About this exercise:
Restate word for word the lines of the records below, starting at the line that contains "Rb 2.07 3.555 5.496" and ending at the line that contains "P 16.35 9.405 2.714", with both of those lines included and nothing else.
====== Data section ======
Relaxed point defects in RbZnP (P63/mmc)

Each is one defect in a periodic cell, named by the atoms that it adds and removes. Nearby atoms may have rearranged, and its site needn't be the most stable one. Unless it was free, the lattice is the bulk crystal's, which may come from another functional.

One P vacancy (P17Rb18Zn18, charge +3), relaxed in r2SCAN:
53
Lattice="0 0 10.8531 12.2483 0 0 6.1242 10.6074 0" pbc="T T T"
Zn 2.668 0.817 2.712
Zn 9.581 0.818 2.708
Zn 6.115 1.119 2.707
P 4.162 2.423 2.718
P 8.078 2.414 2.703
Zn 4.146 4.744 2.71
Zn 8.104 4.734 2.709
Zn 12.25 5.426 2.71
P 6.129 5.9 2.71
P 10.104 5.916 2.71
P 14.395 5.925 2.71
Zn 6.128 8.193 2.708
Zn 10.252 8.254 2.709
Zn 14.249 8.264 2.707
P 8.155 9.321 2.712
P 16.349 9.327 2.713
P 12.248 9.419 2.709
Rb 6.128 3.543 5.517
Rb 2.07 3.555 5.496
Rb 10.181 3.553 5.497
Rb 4.093 7.072 5.515
Rb 8.165 7.068 5.514
Rb 6.129 10.575 5.499
Rb 12.252 7.135 5.589
Rb 10.263 10.576 5.589
Rb 14.239 10.577 5.59
P 2.042 1.186 8.138
P 6.13 1.192 8.138
P 10.219 1.188 8.14
Zn 4.085 2.367 8.137
Zn 8.175 2.368 8.139
Zn 12.255 2.366 8.139
P 4.085 4.718 8.135
P 8.172 4.718 8.14
P 12.253 4.716 8.137
Zn 6.128 5.899 8.139
Zn 10.208 5.896 8.139
Zn 14.298 5.898 8.138
P 6.129 8.257 8.139
P 10.205 8.252 8.138
P 14.303 8.254 8.138
Zn 8.164 9.435 8.137
Zn 12.254 9.436 8.139
Zn 16.344 9.438 8.139
Rb 12.249 7.134 10.687
Rb 10.263 10.574 10.686
Rb 14.235 10.576 10.685
Rb 6.125 3.543 10.759
Rb 2.071 3.556 10.78
Rb 10.183 3.553 10.778
Rb 4.09 7.072 10.761
Rb 8.163 7.069 10.762
Rb 6.128 10.575 10.779

One P vacancy (P17Rb18Zn18, charge +1), relaxed in r2SCAN:
53
Lattice="0 0 10.8531 12.2483 0 0 6.1242 10.6074 0" pbc="T T T"
Rb 10.201 3.538 0
Zn 2.232 1.09 2.704
Zn 9.998 1.069 2.719
Zn 6.13 1.171 2.708
P 4.111 2.387 2.711
P 8.146 2.393 2.711
Zn 4.086 4.744 2.709
Zn 8.163 4.749 2.709
Zn 12.253 4.792 2.712
P 6.125 5.902 2.712
P 10.208 5.896 2.711
P 14.294 5.9 2.71
Zn 6.135 8.235 2.709
Zn 10.226 8.261 2.709
Zn 14.278 8.262 2.709
P 8.161 9.415 2.712
P 12.252 9.439 2.711
P 16.35 9.405 2.714
Rb 0.004 0.007 5.423
Rb 2.051 3.535 5.42
Rb 6.129 3.543 5.449
Rb 10.204 3.536 5.425
Rb 4.086 7.073 5.453
Rb 8.169 7.071 5.456
Rb 12.251 7.072 5.451
Rb 10.229 10.598 5.471
Rb 14.271 10.594 5.477
P 2.046 1.182 8.136
P 6.128 1.181 8.137
P 10.212 1.184 8.138
Zn 4.086 2.365 8.136
Zn 8.17 2.364 8.141
Zn 12.254 2.36 8.134
P 4.083 4.719 8.131
P 8.173 4.717 8.144
P 12.251 4.711 8.137
Zn 6.128 5.896 8.138
Zn 10.213 5.896 8.141
Zn 14.289 5.895 8.138
P 6.128 8.253 8.137
P 10.208 8.252 8.136
P 14.297 8.252 8.138
Zn 8.166 9.434 8.138
Zn 12.252 9.428 8.137
Zn 16.339 9.436 8.138
Rb 6.123 3.543 10.827
Rb 4.082 7.068 10.82
Rb 8.167 7.071 10.821
Rb 12.249 7.071 10.824
Rb 10.23 10.595 10.802
Rb 14.268 10.595 10.8
Rb 12.249 0.006 10.85
Rb 2.049 3.536 10.852

One P vacancy (P17Rb18Zn18, charge -1), relaxed in r2SCAN:
53
Lattice="0 0 10.8531 12.2483 0 0 6.1242 10.6074 0" pbc="T T T"
Rb 6.175 3.535 0.001
Rb 14.236 3.475 0.042
Rb 8.155 7.057 0.001
Rb 12.252 7.072 0.003
Rb 6.177 10.588 0.008
Rb 10.201 10.604 0.029
Zn 10.229 1.222 2.344
P 4.093 2.356 2.57
P 14.302 5.865 2.646
Zn 6.128 1.189 2.724
Zn 4.106 4.696 2.675
Zn 12.26 4.747 2.747
P 6.127 5.894 2.716
Zn 6.114 8.244 2.725
Zn 10.207 8.245 2.692
Zn 14.305 8.242 2.747
P 8.161 9.422 2.7
P 12.251 9.412 2.711
Zn 8.144 4.689 2.752
P 10.2 5.864 2.757
P 16.331 9.426 2.758
P 8.16 2.351 2.851
Zn 2.054 1.211 2.977
Rb 4.075 0.008 5.426
Rb 12.199 0.015 5.399
Rb 6.077 3.54 5.424
Rb 10.247 3.471 5.387
Rb 2.101 3.607 5.448
Rb 4.094 7.045 5.424
Rb 8.162 7.079 5.428
Rb 12.254 7.07 5.426
Rb 14.305 10.604 5.385
P 2.042 1.182 8.147
P 6.128 1.182 8.136
P 10.209 1.181 8.112
Zn 8.17 2.359 8.108
Zn 12.248 2.358 8.132
P 8.166 4.717 8.097
P 12.251 4.714 8.136
Zn 6.126 5.897 8.138
Zn 10.21 5.895 8.128
P 6.126 8.253 8.132
P 10.208 8.253 8.148
P 14.295 8.253 8.127
Zn 8.165 9.435 8.147
Zn 12.251 9.432 8.14
Zn 16.335 9.436 8.116
Zn 4.083 2.359 8.166
P 4.086 4.716 8.19
Zn 14.291 5.896 8.152
Rb 10.16 3.617 10.834
Rb 8.186 0.009 10.851
Rb 4.093 7.09 10.851

One P vacancy (P17Rb18Zn18, charge +2, atomic moments summing to 0.3 μB), relaxed in r2SCAN:
53
Lattice="0 0 10.8531 12.2483 0 0 6.1242 10.6074 0" pbc="T T T"
Zn 9.751 0.93 2.712
Zn 2.456 0.96 2.708
Zn 6.125 1.147 2.707
P 4.147 2.414 2.713
P 8.105 2.42 2.707
Zn 4.118 4.755 2.71
Zn 8.149 4.761 2.709
Zn 12.259 5.068 2.71
P 6.132 5.906 2.711
P 10.171 5.915 2.711
P 14.344 5.917 2.711
Zn 6.137 8.218 2.708
Zn 10.245 8.263 2.708
Zn 14.26 8.261 2.707
P 8.163 9.373 2.711
P 12.253 9.433 2.71
P 16.348 9.364 2.71
Rb 2.053 3.54 5.432
Rb 10.202 3.538 5.437
Rb 6.126 10.606 5.439
Rb 6.129 3.546 5.478
Rb 4.09 7.071 5.477
Rb 8.168 7.07 5.476
Rb 12.25 7.103 5.506
Rb 10.25 10.583 5.524
Rb 14.245 10.579 5.535
P 2.042 1.183 8.136
P 6.128 1.186 8.138
P 10.216 1.184 8.139
Zn 4.082 2.365 8.136
Zn 8.175 2.365 8.14
Zn 12.254 2.363 8.138
P 4.083 4.716 8.133
P 8.172 4.715 8.143
P 12.251 4.712 8.137
Zn 6.128 5.897 8.138
Zn 10.21 5.892 8.139
Zn 14.292 5.892 8.137
P 10.206 8.25 8.137
P 6.128 8.255 8.138
P 14.297 8.25 8.139
Zn 8.163 9.435 8.138
Zn 12.25 9.43 8.139
Zn 16.342 9.435 8.139
Rb 10.248 10.583 10.749
Rb 14.244 10.58 10.742
Rb 0.001 -0.001 10.837
Rb 2.052 3.54 10.842
Rb 6.123 3.547 10.799
Rb 10.202 3.539 10.841
Rb 4.086 7.068 10.8
Rb 8.164 7.072 10.801
Rb 12.248 7.103 10.769

One Zn vacancy (P18Rb18Zn17, charge -2), loosely relaxed in r2SCAN:
53
Lattice="0 0 10.8531 12.2483 0 0 6.1242 10.6074 0" pbc="T T T"
Zn 2.03 1.18 2.716
Zn 6.126 1.18 2.711
Zn 10.216 1.177 2.711
P 4.075 2.352 2.714
P 8.174 2.356 2.711
P 12.246 2.355 2.71
Zn 4.063 4.699 2.712
Zn 8.181 4.704 2.71
Zn 12.25 4.699 2.71
P 6.121 5.883 2.711
P 10.213 5.885 2.709
P 14.285 5.887 2.714
Zn 10.2 8.243 2.708
Zn 14.296 8.245 2.713
Zn 6.126 8.25 2.711
P 8.161 9.431 2.711
P 12.248 9.426 2.711
P 16.338 9.427 2.713
Rb 4.085 0 5.441
Rb 8.171 0.001 5.442
Rb 12.251 7.08 5.441
Rb 6.127 3.527 5.461
Rb 8.175 7.072 5.458
Rb 16.324 7.073 5.46
Rb 12.254 0.128 5.595
Rb 10.347 3.466 5.615
Rb 14.15 3.462 5.622
P 2.075 1.153 8.138
P 6.127 1.184 8.138
P 10.191 1.166 8.14
Zn 4.07 2.301 8.142
Zn 8.185 2.298 8.134
P 4.072 4.72 8.141
P 8.187 4.716 8.138
P 12.248 4.79 8.137
Zn 6.129 5.89 8.141
Zn 10.269 5.949 8.138
Zn 14.234 5.942 8.137
P 6.126 8.252 8.139
P 10.209 8.276 8.139
P 14.302 8.27 8.138
Zn 12.258 9.44 8.14
Zn 8.21 9.471 8.139
Zn 16.293 9.48 8.134
Rb 12.25 0.127 10.683
Rb 10.343 3.467 10.665
Rb 14.146 3.457 10.653
Rb 8.169 0.003 10.837
Rb 6.121 3.526 10.817
Rb 8.174 7.072 10.818
Rb 12.25 7.083 10.839
Rb 16.325 7.071 10.82
Rb 10.211 10.606 10.836

One Zn vacancy (P18Rb18Zn17, charge -1, atomic moments summing to 0.5 μB), relaxed in r2SCAN:
53
Lattice="0 0 10.8531 12.2483 0 0 6.1242 10.6074 0" pbc="T T T"
Rb 4.088 0.002 0.002
Rb 8.158 7.075 0.001
Rb 12.252 7.098 0.023
Zn 2.031 1.178 2.713
Zn 6.125 1.182 2.712
Zn 10.217 1.177 2.713
P 4.074 2.355 2.712
P 8.175 2.356 2.712
P 12.248 2.356 2.712
Zn 4.067 4.702 2.712
Zn 8.179 4.703 2.711
Zn 12.248 4.702 2.712
P 6.122 5.884 2.712
P 10.211 5.886 2.709
P 14.285 5.887 2.714
Zn 10.2 8.246 2.711
Zn 14.298 8.247 2.714
Zn 6.124 8.253 2.712
P 8.159 9.432 2.711
P 12.249 9.429 2.712
P 16.339 9.431 2.713
Rb 4.086 0.002 5.424
Rb 8.17 0.004 5.426
Rb 6.128 3.522 5.442
Rb 4.09 7.079 5.428
Rb 8.158 7.074 5.425
Rb 12.25 7.098 5.401
Rb 12.253 0.12 5.563
Rb 10.315 3.475 5.559
Rb 14.189 3.474 5.555
P 2.1 1.147 8.141
P 6.128 1.172 8.138
P 10.188 1.163 8.137
Zn 4.082 2.297 8.139
Zn 8.186 2.279 8.137
P 4.098 4.703 8.14
P 8.154 4.697 8.137
P 12.251 4.909 8.138
Zn 6.128 5.901 8.139
Zn 10.168 5.91 8.138
Zn 14.325 5.914 8.137
P 6.121 8.256 8.138
P 10.219 8.258 8.139
P 14.283 8.258 8.138
Zn 8.186 9.437 8.139
Zn 12.252 9.433 8.139
Zn 16.297 9.459 8.138
Rb 12.248 0.119 10.715
Rb 10.31 3.475 10.719
Rb 14.183 3.473 10.72
Rb 6.126 3.522 10.835
Rb 4.089 7.078 10.849
Rb 8.172 0.004 10.852

One interstitial P atom (P19Rb18Zn18, charge +1), loosely relaxed in r2SCAN:
55
Lattice="0 0 10.8531 12.2483 0 0 6.1242 10.6074 0" pbc="T T T"
Rb 2.033 3.508 0.007
P 11.701 2.529 1.967
Zn 9.969 1.016 2.552
Zn 12.189 4.842 2.61
P 14.265 5.914 2.65
P 8.173 9.27 2.629
Zn 6.119 1.095 2.718
P 8.09 2.391 2.678
Zn 4.018 4.735 2.706
Zn 8.117 4.748 2.732
P 6.066 5.865 2.723
Zn 6.093 8.197 2.708
Zn 10.224 8.191 2.728
Zn 14.26 8.235 2.683
P 12.227 9.395 2.712
P 4.101 2.367 2.753
P 10.14 5.891 2.779
P 16.312 9.373 2.753
Zn 2.314 0.859 2.86
P 13.042 2.442 3.525
Rb 10.289 3.497 5.39
Rb 12.265 7.025 5.43
Rb 8.146 7.09 5.44
Rb 14.271 10.588 5.447
Rb 6.118 3.541 5.455
Rb 16.32 7.078 5.464
Rb 6.112 10.505 5.5
Rb 10.22 10.581 5.525
Rb 2.37 3.771 5.749
P 8.161 4.724 7.988
P 6.132 1.18 8.136
P 10.212 1.187 8.105
Zn 8.164 2.361 8.067
Zn 12.263 2.366 8.148
Zn 6.141 5.91 8.149
Zn 10.215 5.902 8.066
P 10.21 8.249 8.128
P 6.132 8.255 8.136
P 14.295 8.263 8.132
Zn 8.176 9.437 8.142
Zn 12.249 9.425 8.132
Zn 16.337 9.439 8.132
P 2.064 1.189 8.174
Zn 4.112 2.372 8.226
P 12.262 4.727 8.158
Zn 14.304 5.925 8.245
P 4.119 4.744 8.334
Rb 9.918 3.696 10.608
Rb 6.123 3.538 10.845
Rb 8.156 7.038 10.805
Rb 12.208 7.06 10.82
Rb 16.335 7.112 10.846
Rb 6.144 10.513 10.78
======
Output for this task:
Rb 2.07 3.555 5.496
Rb 10.181 3.553 5.497
Rb 4.093 7.072 5.515
Rb 8.165 7.068 5.514
Rb 6.129 10.575 5.499
Rb 12.252 7.135 5.589
Rb 10.263 10.576 5.589
Rb 14.239 10.577 5.59
P 2.042 1.186 8.138
P 6.13 1.192 8.138
P 10.219 1.188 8.14
Zn 4.085 2.367 8.137
Zn 8.175 2.368 8.139
Zn 12.255 2.366 8.139
P 4.085 4.718 8.135
P 8.172 4.718 8.14
P 12.253 4.716 8.137
Zn 6.128 5.899 8.139
Zn 10.208 5.896 8.139
Zn 14.298 5.898 8.138
P 6.129 8.257 8.139
P 10.205 8.252 8.138
P 14.303 8.254 8.138
Zn 8.164 9.435 8.137
Zn 12.254 9.436 8.139
Zn 16.344 9.438 8.139
Rb 12.249 7.134 10.687
Rb 10.263 10.574 10.686
Rb 14.235 10.576 10.685
Rb 6.125 3.543 10.759
Rb 2.071 3.556 10.78
Rb 10.183 3.553 10.778
Rb 4.09 7.072 10.761
Rb 8.163 7.069 10.762
Rb 6.128 10.575 10.779

One P vacancy (P17Rb18Zn18, charge +1), relaxed in r2SCAN:
53
Lattice="0 0 10.8531 12.2483 0 0 6.1242 10.6074 0" pbc="T T T"
Rb 10.201 3.538 0
Zn 2.232 1.09 2.704
Zn 9.998 1.069 2.719
Zn 6.13 1.171 2.708
P 4.111 2.387 2.711
P 8.146 2.393 2.711
Zn 4.086 4.744 2.709
Zn 8.163 4.749 2.709
Zn 12.253 4.792 2.712
P 6.125 5.902 2.712
P 10.208 5.896 2.711
P 14.294 5.9 2.71
Zn 6.135 8.235 2.709
Zn 10.226 8.261 2.709
Zn 14.278 8.262 2.709
P 8.161 9.415 2.712
P 12.252 9.439 2.711
P 16.35 9.405 2.714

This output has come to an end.